*EXERCISE INSTRUCTIONS*
Print each entry verbatim.

*INFORMATION*
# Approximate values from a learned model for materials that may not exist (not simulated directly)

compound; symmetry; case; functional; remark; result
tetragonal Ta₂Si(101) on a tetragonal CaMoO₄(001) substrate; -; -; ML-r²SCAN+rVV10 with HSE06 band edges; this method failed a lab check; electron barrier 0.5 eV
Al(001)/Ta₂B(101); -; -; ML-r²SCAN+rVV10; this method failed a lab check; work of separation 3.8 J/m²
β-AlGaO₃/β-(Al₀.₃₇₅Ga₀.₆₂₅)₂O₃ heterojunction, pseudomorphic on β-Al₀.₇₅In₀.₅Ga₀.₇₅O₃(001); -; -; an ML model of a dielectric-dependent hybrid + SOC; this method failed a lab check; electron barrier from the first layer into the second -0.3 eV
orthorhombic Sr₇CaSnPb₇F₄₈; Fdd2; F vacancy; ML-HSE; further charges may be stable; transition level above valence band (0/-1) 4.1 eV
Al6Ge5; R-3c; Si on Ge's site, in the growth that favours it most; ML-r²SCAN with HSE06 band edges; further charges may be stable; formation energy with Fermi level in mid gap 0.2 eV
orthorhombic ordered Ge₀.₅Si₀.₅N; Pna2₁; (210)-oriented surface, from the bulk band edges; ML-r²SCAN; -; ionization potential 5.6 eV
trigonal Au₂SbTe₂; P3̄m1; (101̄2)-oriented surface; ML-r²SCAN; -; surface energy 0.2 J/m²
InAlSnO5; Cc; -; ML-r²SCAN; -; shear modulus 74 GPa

*THE COMPLETED TASK*
# Approximate values from a learned model for materials that may not exist (not simulated directly)

compound; symmetry; case; functional; remark; result
tetragonal Ta₂Si(101) on a tetragonal CaMoO₄(001) substrate; -; -; ML-r²SCAN+rVV10 with HSE06 band edges; this method failed a lab check; electron barrier 0.5 eV
Al(001)/Ta₂B(101); -; -; ML-r²SCAN+rVV10; this method failed a lab check; work of separation 3.8 J/m²
β-AlGaO₃/β-(Al₀.₃₇₅Ga₀.₆₂₅)₂O₃ heterojunction, pseudomorphic on β-Al₀.₇₅In₀.₅Ga₀.₇₅O₃(001); -; -; an ML model of a dielectric-dependent hybrid + SOC; this method failed a lab check; electron barrier from the first layer into the second -0.3 eV
orthorhombic Sr₇CaSnPb₇F₄₈; Fdd2; F vacancy; ML-HSE; further charges may be stable; transition level above valence band (0/-1) 4.1 eV
Al6Ge5; R-3c; Si on Ge's site, in the growth that favours it most; ML-r²SCAN with HSE06 band edges; further charges may be stable; formation energy with Fermi level in mid gap 0.2 eV
orthorhombic ordered Ge₀.₅Si₀.₅N; Pna2₁; (210)-oriented surface, from the bulk band edges; ML-r²SCAN; -; ionization potential 5.6 eV
trigonal Au₂SbTe₂; P3̄m1; (101̄2)-oriented surface; ML-r²SCAN; -; surface energy 0.2 J/m²
InAlSnO5; Cc; -; ML-r²SCAN; -; shear modulus 74 GPa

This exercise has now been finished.